Throughout the entries below, report every line where "meta" is found.

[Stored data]
┏━━
Al2Mg2Y (No. 139) by ML-r2SCAN meta-GGA => ratio of absorption cross-section to particle volume for a small sphere suspended in water at wavelengths of 400 to 700 nm 15.9 μm²/μm³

Compound, Symmetry, Method, Bulk modulus [GPa]
Mn2Co3Si, P6_3/mmc, ML-r2SCAN meta-GGA, 168
Ca4RhPt3, P4/mmm, ML-r2SCAN meta-GGA, 79
Si2H2S3, P-42_1c, ML-r2SCAN+D4, 11.8
Cu5Ti6Ta6O29(OH), P1, ML-r2SCAN+U, 108
Ca4HfN4, P-43m, ML-r2SCAN meta-GGA, 89
Pb8AsTe4S3, R-3m, ML-r2SCAN+rVV10, 51.3
Pt13Fe2, C2/m, ML-r2SCAN meta-GGA, 255
Sn32GeP31, P-43m, ML-r2SCAN+rVV10, 60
┗━━
◆ SOLVED PROBLEM ◆
Al2Mg2Y (No. 139) by ML-r2SCAN meta-GGA => ratio of absorption cross-section to particle volume for a small sphere suspended in water at wavelengths of 400 to 700 nm 15.9 μm²/μm³
Mn2Co3Si, P6_3/mmc, ML-r2SCAN meta-GGA, 168
Ca4RhPt3, P4/mmm, ML-r2SCAN meta-GGA, 79
Ca4HfN4, P-43m, ML-r2SCAN meta-GGA, 89
Pt13Fe2, C2/m, ML-r2SCAN meta-GGA, 255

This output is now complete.